Exercise goal:
Write out, word for word, the first line of the data below and every line after it through the one containing "When Y2FeAl4Ga2 in".

Exercise data:

hexagonal GdSi2 (gadolinium disilicide) (P6/mmm), (11-20) face
functional: r2SCAN meta-GGA
r2SCAN-calculated energy of nondissociative adsorption of H2: -0.17 eV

We ran DFT (PBEsol) on Ru3Ni2Cu in C2, No. 5 and found that its mean density of states in a window of roughly ±0.4 eV centred on E_F is 1.263 states/eV per atom.
When a neutral Pd vacancy in Ti8Ru3Pd in P4/mmm (48-atom cell) is calculated with DFT (PBEsol), the mean density of states in a window of roughly ±0.4 eV centred on E_F is 0.963 states/eV per atom.
When a substitutional lithium impurity at the silver site (LiAg) (4-fold site) in Sr2Ag3ZnAl4 in C222, No. 21 (1 in 9) is calculated with r2SCAN+SOC, the mean density of states in a window of roughly ±0.4 eV centred on E_F is 0.434 states/eV per atom.
We ran SOGGA on a neutral vacant ruthenium site (VRu) in Ba3RuN3 in P63/m, No. 176 (28-atom cell) and found that its mean density of states in a window of roughly ±0.4 eV centred on E_F is 0.673 states/eV per atom.
We ran optB88-vdW on CaMg5ZnCu in Imm2 and found that its mean density of states in a window of roughly ±0.4 eV centred on E_F is 0.476 states/eV per atom.
When Y2FeAl4Ga2 in I4/mmm is calculated with DFT (PBEsol), the mean density of states in a window of roughly ±0.4 eV centred on E_F is 0.493 states/eV per atom, the electron spin polarization in an energy window around E_F is -30.55 %, the highest spin magnetic moment among all atomic sites is 1.124 μB, the MAE (positive for easy axis) is 0.005 meV atom⁻¹, the K_u is 0.043 MJ/m³ and the μ_orb of the most magnetic element is 0.054 μB.
When a neutral vacant tin site (VSn) (4-fold site) in Sr2Rh4Sn3Sb in P-4m2, No. 115 (30-atom cell) is calculated with rev-vdW-DF2, the mean density of states in a window of roughly ±0.4 eV centred on E_F is 0.608 states/eV per atom.
When a neutral hafnium-on-aluminum antisite (HfAl) (site 2 of 2) in Hf2ZrIrAu2Al3 in Amm2, No. 38 (36-atom cell) is calculated with OFR2, the mean density of states in a window of roughly ±0.4 eV centred on E_F is 0.495 states/eV per atom.
When a neutral Mo vacancy in Mo3S3I in R-3 (28-atom cell) is calculated with HSE06 hybrid DFT, the mean density of states in a window of roughly ±0.4 eV centred on E_F is 0.236 states/eV per atom.
We ran OFR2 on MoN in P31c, No. 159 and found that its mean density of states in a window of roughly ±0.4 eV centred on E_F is 0.385 states/eV per atom.
When a neutral N vacancy (3-fold site) in SrHf3N4 in P63/mmc (48-atom cell) is calculated with HSE06 hybrid DFT, the mean density of states in a window of roughly ±0.4 eV centred on E_F is 0.228 states/eV per atom.
We ran mBEEF on Sr4MgIn3 in R-3m, No. 166 and found that its mean density of states in a window of roughly ±0.4 eV centred on E_F is 0.596 states/eV per atom.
Simulation summary

Ag3GaBi3S8 (R-3m), neutral O interstitial, 30-atom cell, from the pure elements / LDA (remark: doubtful: it includes the strain energy of another functional's geometry) / defect formation energy: -1.22 eV
In3Ga5As8 (Pm), neutral Ga-on-In antisite (site 3 of 3), 32-atom cell, from the pure elements / MS-PBEl (remark: doubtful: it includes the strain energy of another functional's geometry) / defect formation energy: -0.25 eV
Au3Ag7Zn (P3, trigonal), Au_i^0 center, supercell size: 33 atoms, reference: pure elements / HSE06 (remark: doubtful: it includes the strain energy of another functional's geometry) / defect formation energy: -0.60 eV
TaNbMo5P7 (P3m1), neutral P interstitial, 42-atom cell, from the pure elements / r²SCAN-L (remark: doubtful: it includes the strain energy of another functional's geometry) / defect formation energy: 4.99 eV
ordered Sn0.6Ge0.1Si0.3 (P1, triclinic), Va_Si^0 center (next to 1 Ge and 3 Si), supercell size: 30 atoms, reference: pure elements / HSE06 (remark: doubtful: it includes the strain energy of another functional's geometry) / defect formation energy: 1.81 eV
Hf4SnC2As (P-6m2, hexagonal), Va_C^0 center, supercell size: 32 atoms, reference: pure elements / r2SCAN / defect formation energy: 3.55 eV
La2Co2GeSi (P4mm, tetragonal), Va_Co^0 center, supercell size: 24 atoms, reference: pure elements / SevenNet-0 (machine-learned potential) / defect formation energy: 1.04 eV
ordered AlAs0.75Sb0.25 (I212121, orthorhombic), Va_Al^0 center (next to 2 As and 2 Sb), supercell size: 32 atoms, reference: pure elements / PET-OMat-S (machine-learned potential) / defect formation energy: 2.86 eV
HfCoAl5 (P4/mmm, tetragonal), Hf_Al^0 center (12-fold site), supercell size: 28 atoms, reference: pure elements / PET-OMat-S (machine-learned potential) / defect formation energy: 0.83 eV
Ga2AlAs3 (P3m1, trigonal), Va_Ga^0 center (site 1 of 4), supercell size: 36 atoms, reference: pure elements / PBEsol (remark: doubtful) / defect formation energy: 3.23 eV
YScAgIn (F-43m, cubic), In_Ag^0 center, supercell size: 32 atoms, reference: pure elements / PBEsol / defect formation energy: -0.27 eV
Ca4Ag3Ge (R-3m, rhombohedral), Ag_Ge^0 center, supercell size: 32 atoms, reference: pure elements / MACE-MPA-0 (machine-learned potential) / defect formation energy: 0.69 eV
Na6CdGe2 (C2/m), neutral Na-on-Cd antisite, 36-atom cell, from the pure elements / r²SCAN+SOC / defect formation energy: 0.90 eV
Mg2Ir3Zn6 (C2/m, monoclinic), Va_Ir^0 center (next to 2 Mg and 10 Zn), supercell size: 33 atoms, reference: pure elements / r2SCAN / defect formation energy: 1.31 eV
Ge3Si2C3 (Fmm2, orthorhombic), C_Ge^0 center (next to 2 Ge and 2 Si), supercell size: 40 atoms, reference: pure elements / MS2 (remark: doubtful: it includes the strain energy of another functional's geometry) / defect formation energy: -1.23 eV
In3GaTe4 (Pmmm), neutral Te interstitial, 32-atom cell, from the pure elements / PET-OMat-S (machine-learned potential) / defect formation energy: 1.37 eV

First-principles data

crystal  system  method  remark  log10 of the uptake selectivity for Cu(111) over ZrO2 (ratio of rates) at 150 °C  log10 of the uptake selectivity for Cu(111) over ZrO2 (ratio of rates) at 250 °C  log10 of the uptake selectivity for Cu(111) over ZrO2 (ratio of rates) at 350 °C
pristine Cu(111) against hydroxylated m-ZrO2(-111) carrying 4.5 μ-OH per nm²  initial uptake of tetrakis(dimethylamido)zirconium with no inhibitor, p_precursor = 10 Pa  transition-state theory on r2SCAN+rVV10 (no better than guessing on published processes)  this method missed its lab check on sticking probabilities; first steps on ideal surfaces, not a film's selectivity; this approach missed its lab check on selectivity; uptake on Cu(111) may be too high; uptake on ZrO2 may be too high  0.0  0.0  0.0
Within DFT (r2SCAN), Cr2IrRh [P4/mmm, no. 123] is found to have a unit-cell edge length a of 2.639 Å, a c of 3.659 Å, a theoretical density of 13.01 g/cm³, a mean nearest-neighbour distance of 2.613 Å, a mean interatomic distance between rhodium and its 12 nearest neighbouring atoms of 2.622 Å and a mean interatomic distance between iridium and its 12 nearest neighbouring atoms of 2.622 Å.
Within DFT (r2SCAN), Sc2InAl3N6 [Pm] is found to have a unit-cell edge length a of 5.275 Å, a b-axis length of 3.046 Å, a c of 7.497 Å, a theoretical density of 5.097 g/cm³, a mean nearest-neighbour distance of 2.093 Å and a conventional-cell β of 90.11 degrees.
Within DFT (PBEsol), Fe5As [Cmmm] is found to have a unit-cell edge length a of 2.913 Å, a b-axis length of 11.84 Å, a c of 3.893 Å, a theoretical density of 8.757 g/cm³ and a mean nearest-neighbour distance of 2.427 Å.
Within DFT (r2SCAN), Ni5Ge [Cmmm, no. 65] is found to have a unit-cell edge length a of 3.556 Å, a b-axis length of 10.43 Å, a c of 3.519 Å, a theoretical density of 9.318 g/cm³ and a mean nearest-neighbour distance of 2.467 Å.
Within DFT (r2SCAN), V2Ni [Fmmm, no. 69] (+1% biaxial strain in the (010) plane) (remark: doubtful) is found to have a unit-cell edge length a of 3.270 Å.
LaYSeS [Cm, no. 8] was studied in DFT (r2SCAN), where its unit-cell edge length a equals 7.067 Å, its b-axis length equals 4.081 Å, its c equals 7.240 Å, its theoretical density equals 5.699 g/cm³, its mean nearest-neighbour distance equals 2.831 Å and its mean interatomic distance between yttrium and its 6 nearest neighbouring atoms equals 2.835 Å.
MgBi4O8 [P-1, no. 2] was studied in DFT (r2SCAN), where its unit-cell edge length a equals 6.262 Å, its b-axis length equals 6.269 Å, its c equals 6.450 Å, its theoretical density equals 8.290 g/cm³ and its mean nearest-neighbour distance equals 2.141 Å.
HgGa4As4S [R3m, no. 160] was studied in DFT (r2SCAN), where its unit-cell edge length a equals 4.024 Å, its c equals 49.82 Å, its theoretical density equals 5.784 g/cm³ and its mean nearest-neighbour distance equals 2.431 Å.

At the PBEsol level, β-Sn (remark: doubtful) shows an energy relative to the Pm-3m structure of -59.39 meV/atom.
At the RPBE level, RbF (space group F-43m) shows an energy relative to the Pm-3m structure of -76.98 meV/atom.
According to r2SCAN, As (space group Im-3m, #229) (remark: doubtful: it includes the strain energy of another functional's geometry) has an energy relative to the Pm-3m structure of 468.2 meV/atom.
At the LDA level, rhombohedral BaTiO3 (space group R3m, #160) shows an energy relative to the Pm-3m structure of -1.93 meV/atom.
According to AM05, cubic PbHfO3 (Pmmm initial structure) (remark: doubtful: it includes the strain energy of another functional's geometry) has an energy relative to the Pm-3m structure of -0.01 meV/atom.
According to r2SCAN, LiNbO3 (space group P4/mbm, #127) (remark: doubtful: it includes the strain energy of another functional's geometry) has an energy relative to the Pm-3m structure of -72.02 meV/atom.
At the PBEsol level, RhGe (space group F-43m, #216) (remark: doubtful: it includes the strain energy of another functional's geometry) shows an energy relative to the Pm-3m structure of 403.7 meV/atom.
At the PBE level, CsPbBr3 (space group Amm2, #38) shows an energy relative to the Pm-3m structure of -15.79 meV/atom.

Calculations on BaAgGa2 (Cmcm) with HSE12s yield a calculated band gap of 0.0 eV.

Your solution:
hexagonal GdSi2 (gadolinium disilicide) (P6/mmm), (11-20) face
functional: r2SCAN meta-GGA
r2SCAN-calculated energy of nondissociative adsorption of H2: -0.17 eV

We ran DFT (PBEsol) on Ru3Ni2Cu in C2, No. 5 and found that its mean density of states in a window of roughly ±0.4 eV centred on E_F is 1.263 states/eV per atom.
When a neutral Pd vacancy in Ti8Ru3Pd in P4/mmm (48-atom cell) is calculated with DFT (PBEsol), the mean density of states in a window of roughly ±0.4 eV centred on E_F is 0.963 states/eV per atom.
When a substitutional lithium impurity at the silver site (LiAg) (4-fold site) in Sr2Ag3ZnAl4 in C222, No. 21 (1 in 9) is calculated with r2SCAN+SOC, the mean density of states in a window of roughly ±0.4 eV centred on E_F is 0.434 states/eV per atom.
We ran SOGGA on a neutral vacant ruthenium site (VRu) in Ba3RuN3 in P63/m, No. 176 (28-atom cell) and found that its mean density of states in a window of roughly ±0.4 eV centred on E_F is 0.673 states/eV per atom.
We ran optB88-vdW on CaMg5ZnCu in Imm2 and found that its mean density of states in a window of roughly ±0.4 eV centred on E_F is 0.476 states/eV per atom.
When Y2FeAl4Ga2 in I4/mmm is calculated with DFT (PBEsol), the mean density of states in a window of roughly ±0.4 eV centred on E_F is 0.493 states/eV per atom, the electron spin polarization in an energy window around E_F is -30.55 %, the highest spin magnetic moment among all atomic sites is 1.124 μB, the MAE (positive for easy axis) is 0.005 meV atom⁻¹, the K_u is 0.043 MJ/m³ and the μ_orb of the most magnetic element is 0.054 μB.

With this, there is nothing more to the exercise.